_PROBLEM TO WORK ON_
Search the data for the word "slab" and copy every line where it occurs.

........

Relaxed structures: Im-3m W(111) on Fm-3m Rb2Te(111)

7 cells of W(111) on 4 of Rb2Te(111), with [3-1-2] along [10-1]; the film is strained by +1.6% and +1.6% in the plane and −1.0% along its normal. The learned potential PET-MAD placed the film on the substrate, for up to three pairs of terminations. DFT then relaxed up to 6 Å on each side of the interface, with the rest of the substrate held and the rest of the film rigid, and the same atoms of each slab alone.

The interface (Rb32Te16W91), relaxed in r2SCAN+rVV10:
139
Lattice="12.0045 0 0 -6.0023 10.3962 0 0 0 43.2" pbc="T T F"
Rb -0.002 3.47 7.336
Rb 6 3.47 7.336
Rb -3.003 8.668 7.336
Rb 2.999 8.668 7.336
Te -0.002 0.005 8.518
Te 6 0.005 8.518
Te -3.003 5.203 8.518
Te 2.999 5.203 8.518
Rb 3.005 1.74 9.784
Rb 9.007 1.74 9.784
Rb 0.004 6.938 9.784
Rb 6.006 6.938 9.784
Rb 0 0 12.22
Rb 6.002 0 12.22
Rb -3.001 5.198 12.22
Rb 3.001 5.198 12.22
Te 3.001 1.733 13.445
Te 9.003 1.733 13.445
Te 0 6.931 13.445
Te 6.002 6.931 13.445
Rb 0 3.465 14.67
Rb 6.002 3.465 14.67
Rb -3.001 8.664 14.67
Rb 3.001 8.664 14.67
Rb 3.001 1.733 17.12
Rb 9.003 1.733 17.12
Rb 0 6.931 17.12
Rb 6.002 6.931 17.12
Te 0 3.465 18.346
Te 6.002 3.465 18.346
Te -3.001 8.664 18.346
Te 3.001 8.664 18.346
Rb 0 0 19.571
Rb 6.002 0 19.571
Rb -3.001 5.198 19.571
Rb 3.001 5.198 19.571
Rb -0.06 3.464 22.279
Rb 3.048 8.596 22.282
Rb -2.954 8.724 22.281
Rb 8.962 1.576 22.525
Rb 2.904 1.854 22.534
Rb 6.013 3.461 22.524
Rb 6.173 6.956 22.522
Te -5.992 10.392 22.703
Rb 0.009 6.929 23.116
Te -2.913 5.142 23.387
Te 3.017 5.287 23.398
Te -0.071 10.353 23.389
W 4.363 1.467 25.519
W 8.555 3.021 25.522
W 0.978 4.391 25.489
W 5.118 5.884 25.518
W -2.671 7.349 25.487
W 1.716 9.033 25.488
W -5.992 10.391 25.451
W 9.448 0.527 26.206
W 1.747 1.952 26.204
W -1.663 4.937 26.179
W 2.568 6.485 26.176
W 6.83 7.907 26.206
W -0.885 9.368 26.18
W 6.008 3.462 26.257
W 6.9 1.022 27.025
W -0.828 2.476 26.965
W 3.442 3.913 27.027
W 7.684 5.459 27.026
W 0.005 6.93 26.965
W 4.281 8.431 26.962
W -3.434 9.877 26.962
W 4.295 1.466 27.993
W 8.592 2.976 27.995
W 0.872 4.443 27.97
W 5.134 5.939 27.991
W -2.577 7.419 27.971
W 1.724 8.917 27.971
W -5.995 10.39 28.004
W -1.696 4.951 28.85
W -0.853 9.394 28.85
W 9.452 0.498 28.863
W 1.722 1.965 28.865
W 6.009 3.463 28.891
W 2.574 6.439 28.851
W 6.854 7.923 28.865
W -0.849 2.478 29.75
W 0.007 6.929 29.737
W 4.288 8.414 29.75
W -3.421 9.894 29.748
W 6.866 0.986 29.753
W 3.433 3.959 29.754
W 7.725 5.446 29.754
W 4.294 1.482 30.677
W 8.581 2.968 30.677
W 0.864 4.453 30.677
W 5.151 5.938 30.677
W -2.566 7.423 30.677
W 1.721 8.908 30.677
W -5.996 10.393 30.677
W 9.44 0.493 31.59
W 1.723 1.978 31.59
W 6.01 3.463 31.59
W -1.707 4.948 31.59
W 2.58 6.434 31.59
W 6.867 7.919 31.59
W -0.85 9.404 31.59
W 6.868 0.988 32.483
W -0.849 2.473 32.483
W 3.438 3.958 32.483
W 7.725 5.444 32.483
W 0.008 6.929 32.483
W 4.295 8.414 32.483
W -3.422 9.899 32.483
W 4.297 1.483 33.413
W 8.584 2.968 33.413
W 0.867 4.453 33.413
W 5.154 5.938 33.413
W -2.563 7.423 33.413
W 1.724 8.909 33.413
W -5.993 10.394 33.413
W 9.443 0.495 34.312
W 1.726 1.98 34.312
W 6.013 3.465 34.312
W -1.704 4.951 34.312
W 2.583 6.436 34.312
W 6.87 7.921 34.312
W -0.847 9.406 34.312
W 6.871 0.988 35.129
W -0.846 2.474 35.129
W 3.441 3.959 35.129
W 7.729 5.444 35.129
W 0.011 6.929 35.129
W 4.299 8.414 35.129
W -3.418 9.899 35.129
W 4.295 1.481 35.911
W 8.583 2.966 35.911
W 0.866 4.452 35.911
W 5.153 5.937 35.911
W -2.564 7.422 35.911
W 1.723 8.907 35.911
W -5.994 10.392 35.911

The strained slab of Im-3m W(111) alone (W91), relaxed in r2SCAN+rVV10:
91
Lattice="12.0045 0 0 -6.0023 10.3962 0 0 0 24" pbc="T T F"
W 4.294 1.475 6.828
W 8.58 2.959 6.832
W 0.862 4.444 6.828
W 5.148 5.93 6.828
W -2.568 7.416 6.827
W 1.721 8.901 6.832
W -5.997 10.387 6.832
W 9.435 0.493 7.54
W 1.717 1.978 7.543
W 6.007 3.463 7.543
W -1.712 4.947 7.542
W 2.575 6.436 7.543
W 6.862 7.92 7.543
W -0.853 9.405 7.542
W 6.863 0.989 8.235
W -0.856 2.474 8.235
W 3.432 3.96 8.233
W 7.72 5.445 8.233
W 0.002 6.931 8.233
W 4.289 8.417 8.235
W -3.427 9.901 8.232
W 4.292 1.483 9.283
W 8.58 2.966 9.287
W 0.865 4.453 9.283
W 5.15 5.936 9.283
W -2.567 7.423 9.282
W 1.72 8.908 9.287
W -5.998 10.393 9.287
W 9.438 0.492 10.154
W 1.721 1.977 10.152
W 6.01 3.462 10.152
W -1.709 4.947 10.151
W 2.579 6.434 10.152
W 6.866 7.918 10.151
W -0.851 9.403 10.151
W 3.436 3.959 11.05
W 6.865 0.99 11.052
W -0.85 2.475 11.052
W 7.723 5.447 11.05
W 0.005 6.928 11.05
W 4.293 8.414 11.052
W -3.422 9.9 11.05
W 4.293 1.483 11.986
W 8.58 2.968 11.986
W 0.863 4.453 11.986
W 5.15 5.939 11.986
W -2.567 7.424 11.986
W 1.721 8.909 11.986
W -5.997 10.394 11.986
W 9.439 0.493 12.899
W 1.722 1.979 12.899
W 6.009 3.464 12.899
W -1.708 4.949 12.899
W 2.579 6.434 12.899
W 6.866 7.919 12.899
W -0.851 9.405 12.899
W 6.867 0.989 13.791
W -0.85 2.474 13.791
W 3.437 3.959 13.791
W 7.724 5.444 13.791
W 0.007 6.929 13.791
W 4.295 8.415 13.791
W -3.423 9.9 13.791
W 4.296 1.483 14.721
W 8.583 2.969 14.721
W 0.866 4.454 14.721
W 5.153 5.939 14.721
W -2.564 7.424 14.721
W 1.723 8.909 14.721
W -5.994 10.394 14.721
W 9.442 0.496 15.621
W 1.725 1.981 15.621
W 6.012 3.466 15.621
W -1.705 4.951 15.621
W 2.582 6.436 15.621
W 6.87 7.922 15.621
W -0.848 9.407 15.621
W 6.87 0.989 16.437
W -0.847 2.474 16.437
W 3.44 3.959 16.437
W 7.728 5.444 16.437
W 0.011 6.93 16.437
W 4.298 8.415 16.437
W -3.419 9.9 16.437
W 4.295 1.482 17.219
W 8.582 2.967 17.219
W 0.865 4.452 17.219
W 5.152 5.937 17.219
W -2.565 7.423 17.219
W 1.722 8.908 17.219
W -5.995 10.393 17.219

........

_ANSWER AREA_
7 cells of W(111) on 4 of Rb2Te(111), with [3-1-2] along [10-1]; the film is strained by +1.6% and +1.6% in the plane and −1.0% along its normal. The learned potential PET-MAD placed the film on the substrate, for up to three pairs of terminations. DFT then relaxed up to 6 Å on each side of the interface, with the rest of the substrate held and the rest of the film rigid, and the same atoms of each slab alone.
The strained slab of Im-3m W(111) alone (W91), relaxed in r2SCAN+rVV10:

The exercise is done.